**About this exercise**:
Your answer should be the lines below from the one with "BN in F-43m, C" to the one with "InGaZnO4 in P2/m, W", both included, given again exactly and with nothing added.

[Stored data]
----

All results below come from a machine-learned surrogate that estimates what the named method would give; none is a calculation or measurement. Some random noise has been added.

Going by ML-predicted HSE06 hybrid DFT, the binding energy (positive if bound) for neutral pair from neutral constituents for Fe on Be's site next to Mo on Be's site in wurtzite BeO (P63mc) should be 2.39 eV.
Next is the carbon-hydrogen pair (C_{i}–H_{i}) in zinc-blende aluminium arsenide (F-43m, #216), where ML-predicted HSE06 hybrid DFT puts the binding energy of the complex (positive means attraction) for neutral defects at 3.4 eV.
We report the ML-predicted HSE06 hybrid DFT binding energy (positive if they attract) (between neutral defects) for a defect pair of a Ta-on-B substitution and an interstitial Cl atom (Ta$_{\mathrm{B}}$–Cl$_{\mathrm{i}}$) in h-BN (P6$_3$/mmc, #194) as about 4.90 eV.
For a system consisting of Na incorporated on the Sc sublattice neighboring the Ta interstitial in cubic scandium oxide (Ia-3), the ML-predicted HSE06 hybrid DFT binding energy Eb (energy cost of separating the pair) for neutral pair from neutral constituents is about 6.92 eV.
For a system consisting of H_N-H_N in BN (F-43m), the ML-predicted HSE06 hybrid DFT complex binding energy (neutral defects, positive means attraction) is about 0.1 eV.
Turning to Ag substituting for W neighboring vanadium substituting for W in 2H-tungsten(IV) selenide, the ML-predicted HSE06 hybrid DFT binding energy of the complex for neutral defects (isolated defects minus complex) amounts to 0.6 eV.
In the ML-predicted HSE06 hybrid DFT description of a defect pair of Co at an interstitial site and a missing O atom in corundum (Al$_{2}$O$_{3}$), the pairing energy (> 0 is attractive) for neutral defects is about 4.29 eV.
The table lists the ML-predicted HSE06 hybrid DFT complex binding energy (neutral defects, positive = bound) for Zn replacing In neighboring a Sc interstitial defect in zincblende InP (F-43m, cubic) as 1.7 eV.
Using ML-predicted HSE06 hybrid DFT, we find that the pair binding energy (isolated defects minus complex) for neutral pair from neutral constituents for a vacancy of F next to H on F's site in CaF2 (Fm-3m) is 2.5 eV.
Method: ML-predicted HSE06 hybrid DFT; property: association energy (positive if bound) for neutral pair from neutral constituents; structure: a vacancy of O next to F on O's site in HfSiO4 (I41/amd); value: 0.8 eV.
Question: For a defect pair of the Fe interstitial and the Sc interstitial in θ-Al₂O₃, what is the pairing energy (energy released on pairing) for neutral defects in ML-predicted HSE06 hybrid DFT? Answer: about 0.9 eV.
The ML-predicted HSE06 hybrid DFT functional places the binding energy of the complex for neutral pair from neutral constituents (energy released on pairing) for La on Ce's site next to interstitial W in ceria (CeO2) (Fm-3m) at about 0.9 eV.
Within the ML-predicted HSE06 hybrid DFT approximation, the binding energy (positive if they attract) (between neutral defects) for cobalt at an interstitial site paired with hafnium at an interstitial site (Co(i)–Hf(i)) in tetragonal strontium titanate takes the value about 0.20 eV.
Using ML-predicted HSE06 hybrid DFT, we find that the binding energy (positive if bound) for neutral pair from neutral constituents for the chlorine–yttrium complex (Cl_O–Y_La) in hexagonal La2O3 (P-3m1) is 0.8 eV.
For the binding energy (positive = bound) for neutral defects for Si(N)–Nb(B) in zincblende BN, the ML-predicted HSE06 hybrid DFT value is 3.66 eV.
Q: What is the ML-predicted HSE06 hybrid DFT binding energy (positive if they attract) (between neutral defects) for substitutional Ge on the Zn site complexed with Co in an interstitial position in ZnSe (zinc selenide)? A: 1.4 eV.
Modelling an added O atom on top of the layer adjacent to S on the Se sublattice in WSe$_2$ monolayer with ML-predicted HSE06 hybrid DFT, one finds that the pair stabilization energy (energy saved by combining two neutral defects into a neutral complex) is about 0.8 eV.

----

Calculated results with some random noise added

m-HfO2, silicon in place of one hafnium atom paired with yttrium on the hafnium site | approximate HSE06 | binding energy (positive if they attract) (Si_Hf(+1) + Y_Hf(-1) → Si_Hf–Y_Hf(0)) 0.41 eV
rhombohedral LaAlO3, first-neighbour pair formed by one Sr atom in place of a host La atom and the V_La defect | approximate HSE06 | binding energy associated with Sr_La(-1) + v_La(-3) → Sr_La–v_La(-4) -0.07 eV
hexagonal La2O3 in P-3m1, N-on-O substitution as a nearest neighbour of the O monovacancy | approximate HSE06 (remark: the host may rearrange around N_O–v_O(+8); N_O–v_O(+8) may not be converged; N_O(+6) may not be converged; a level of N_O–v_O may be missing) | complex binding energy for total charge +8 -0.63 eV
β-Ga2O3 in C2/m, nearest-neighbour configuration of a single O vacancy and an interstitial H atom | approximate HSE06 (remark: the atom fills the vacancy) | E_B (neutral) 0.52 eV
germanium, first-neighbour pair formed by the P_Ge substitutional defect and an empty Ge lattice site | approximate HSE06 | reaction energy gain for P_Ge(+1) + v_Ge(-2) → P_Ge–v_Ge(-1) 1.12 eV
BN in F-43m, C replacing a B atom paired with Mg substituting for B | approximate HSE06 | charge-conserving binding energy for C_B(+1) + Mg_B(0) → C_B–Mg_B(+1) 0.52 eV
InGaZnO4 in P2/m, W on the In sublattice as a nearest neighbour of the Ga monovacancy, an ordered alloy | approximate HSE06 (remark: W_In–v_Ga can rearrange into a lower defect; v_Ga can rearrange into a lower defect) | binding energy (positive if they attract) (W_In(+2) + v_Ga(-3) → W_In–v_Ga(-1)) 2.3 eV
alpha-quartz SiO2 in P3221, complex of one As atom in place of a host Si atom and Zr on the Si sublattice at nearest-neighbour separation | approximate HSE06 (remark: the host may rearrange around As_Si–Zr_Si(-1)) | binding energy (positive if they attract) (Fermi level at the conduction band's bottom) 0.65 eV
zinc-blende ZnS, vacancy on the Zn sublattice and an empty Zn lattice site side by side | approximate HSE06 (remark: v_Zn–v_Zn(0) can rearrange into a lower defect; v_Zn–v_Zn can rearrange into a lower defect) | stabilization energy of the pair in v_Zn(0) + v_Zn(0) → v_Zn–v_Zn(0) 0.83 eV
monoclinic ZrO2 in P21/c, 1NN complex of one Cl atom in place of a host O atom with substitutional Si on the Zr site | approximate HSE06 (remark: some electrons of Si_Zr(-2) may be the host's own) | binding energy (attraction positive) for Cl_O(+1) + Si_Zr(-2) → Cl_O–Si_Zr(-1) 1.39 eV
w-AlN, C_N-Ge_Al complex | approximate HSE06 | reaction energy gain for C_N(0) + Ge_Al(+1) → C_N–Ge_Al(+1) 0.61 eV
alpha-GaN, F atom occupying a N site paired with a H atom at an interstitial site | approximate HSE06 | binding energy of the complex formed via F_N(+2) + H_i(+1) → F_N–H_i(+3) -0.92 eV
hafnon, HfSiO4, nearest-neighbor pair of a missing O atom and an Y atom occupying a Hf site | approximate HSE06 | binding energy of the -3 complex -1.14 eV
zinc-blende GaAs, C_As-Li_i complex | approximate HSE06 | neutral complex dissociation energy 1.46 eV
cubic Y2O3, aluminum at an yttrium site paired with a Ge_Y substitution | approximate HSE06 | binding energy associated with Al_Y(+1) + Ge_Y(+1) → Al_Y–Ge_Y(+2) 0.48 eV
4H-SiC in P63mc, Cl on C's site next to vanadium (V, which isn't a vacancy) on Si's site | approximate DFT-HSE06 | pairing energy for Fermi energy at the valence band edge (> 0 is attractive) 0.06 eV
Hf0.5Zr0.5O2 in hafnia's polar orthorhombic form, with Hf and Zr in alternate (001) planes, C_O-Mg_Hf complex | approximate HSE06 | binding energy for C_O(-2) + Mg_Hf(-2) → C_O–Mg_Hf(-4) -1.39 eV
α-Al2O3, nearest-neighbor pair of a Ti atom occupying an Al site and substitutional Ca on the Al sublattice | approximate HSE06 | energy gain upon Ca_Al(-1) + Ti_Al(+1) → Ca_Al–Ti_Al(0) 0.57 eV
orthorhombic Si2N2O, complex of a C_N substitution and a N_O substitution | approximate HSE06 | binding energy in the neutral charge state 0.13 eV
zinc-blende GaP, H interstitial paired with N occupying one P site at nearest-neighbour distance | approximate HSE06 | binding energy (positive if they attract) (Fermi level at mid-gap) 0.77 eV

----

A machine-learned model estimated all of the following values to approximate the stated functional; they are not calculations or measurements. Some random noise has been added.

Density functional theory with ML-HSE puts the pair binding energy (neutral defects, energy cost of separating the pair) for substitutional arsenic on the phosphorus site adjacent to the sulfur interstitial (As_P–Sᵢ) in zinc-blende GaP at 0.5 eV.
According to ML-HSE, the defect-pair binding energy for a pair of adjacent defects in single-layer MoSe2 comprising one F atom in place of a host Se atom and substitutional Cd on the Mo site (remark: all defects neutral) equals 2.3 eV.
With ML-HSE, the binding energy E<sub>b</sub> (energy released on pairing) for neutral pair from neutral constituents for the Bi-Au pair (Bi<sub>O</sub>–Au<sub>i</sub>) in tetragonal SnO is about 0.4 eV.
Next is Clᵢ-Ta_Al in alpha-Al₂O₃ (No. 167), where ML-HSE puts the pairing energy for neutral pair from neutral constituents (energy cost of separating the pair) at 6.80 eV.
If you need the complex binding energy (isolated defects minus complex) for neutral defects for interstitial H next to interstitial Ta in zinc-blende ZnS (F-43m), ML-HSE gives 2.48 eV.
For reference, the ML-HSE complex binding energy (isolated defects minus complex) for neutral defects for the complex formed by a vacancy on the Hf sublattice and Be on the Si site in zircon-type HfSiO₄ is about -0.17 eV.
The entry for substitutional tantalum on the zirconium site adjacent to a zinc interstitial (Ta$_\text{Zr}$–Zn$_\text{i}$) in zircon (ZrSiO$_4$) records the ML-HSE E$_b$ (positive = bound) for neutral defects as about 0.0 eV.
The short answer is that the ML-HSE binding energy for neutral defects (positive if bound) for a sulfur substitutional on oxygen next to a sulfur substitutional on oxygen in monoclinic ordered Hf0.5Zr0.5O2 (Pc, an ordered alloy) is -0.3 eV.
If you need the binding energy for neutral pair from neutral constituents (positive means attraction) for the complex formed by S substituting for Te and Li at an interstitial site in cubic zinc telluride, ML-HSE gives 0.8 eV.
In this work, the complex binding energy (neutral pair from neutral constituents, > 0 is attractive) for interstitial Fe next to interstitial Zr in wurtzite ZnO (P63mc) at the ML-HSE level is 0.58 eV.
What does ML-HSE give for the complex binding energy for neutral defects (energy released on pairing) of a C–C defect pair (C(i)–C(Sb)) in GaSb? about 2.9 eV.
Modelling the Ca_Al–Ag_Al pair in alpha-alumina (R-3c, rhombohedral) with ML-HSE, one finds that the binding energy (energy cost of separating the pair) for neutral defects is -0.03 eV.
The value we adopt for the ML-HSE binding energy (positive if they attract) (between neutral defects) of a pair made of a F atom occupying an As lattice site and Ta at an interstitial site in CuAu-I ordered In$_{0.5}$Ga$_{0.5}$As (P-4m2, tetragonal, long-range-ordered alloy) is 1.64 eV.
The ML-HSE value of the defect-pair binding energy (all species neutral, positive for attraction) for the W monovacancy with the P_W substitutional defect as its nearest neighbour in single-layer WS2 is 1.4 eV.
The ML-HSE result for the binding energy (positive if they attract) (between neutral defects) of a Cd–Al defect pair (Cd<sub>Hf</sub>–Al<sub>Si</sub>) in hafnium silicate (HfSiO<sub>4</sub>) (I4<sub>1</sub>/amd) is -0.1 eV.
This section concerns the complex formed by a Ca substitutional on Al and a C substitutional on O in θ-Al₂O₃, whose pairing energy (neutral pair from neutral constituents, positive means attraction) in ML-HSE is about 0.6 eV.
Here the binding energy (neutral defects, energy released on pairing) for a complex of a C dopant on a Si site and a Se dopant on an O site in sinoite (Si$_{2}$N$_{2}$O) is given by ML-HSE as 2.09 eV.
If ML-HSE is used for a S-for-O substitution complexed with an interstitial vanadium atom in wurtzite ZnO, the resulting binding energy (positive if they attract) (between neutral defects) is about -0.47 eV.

----

**Exercise result**:
BN in F-43m, C replacing a B atom paired with Mg substituting for B | approximate HSE06 | charge-conserving binding energy for C_B(+1) + Mg_B(0) → C_B–Mg_B(+1) 0.52 eV
InGaZnO4 in P2/m, W on the In sublattice as a nearest neighbour of the Ga monovacancy, an ordered alloy | approximate HSE06 (remark: W_In–v_Ga can rearrange into a lower defect; v_Ga can rearrange into a lower defect) | binding energy (positive if they attract) (W_In(+2) + v_Ga(-3) → W_In–v_Ga(-1)) 2.3 eV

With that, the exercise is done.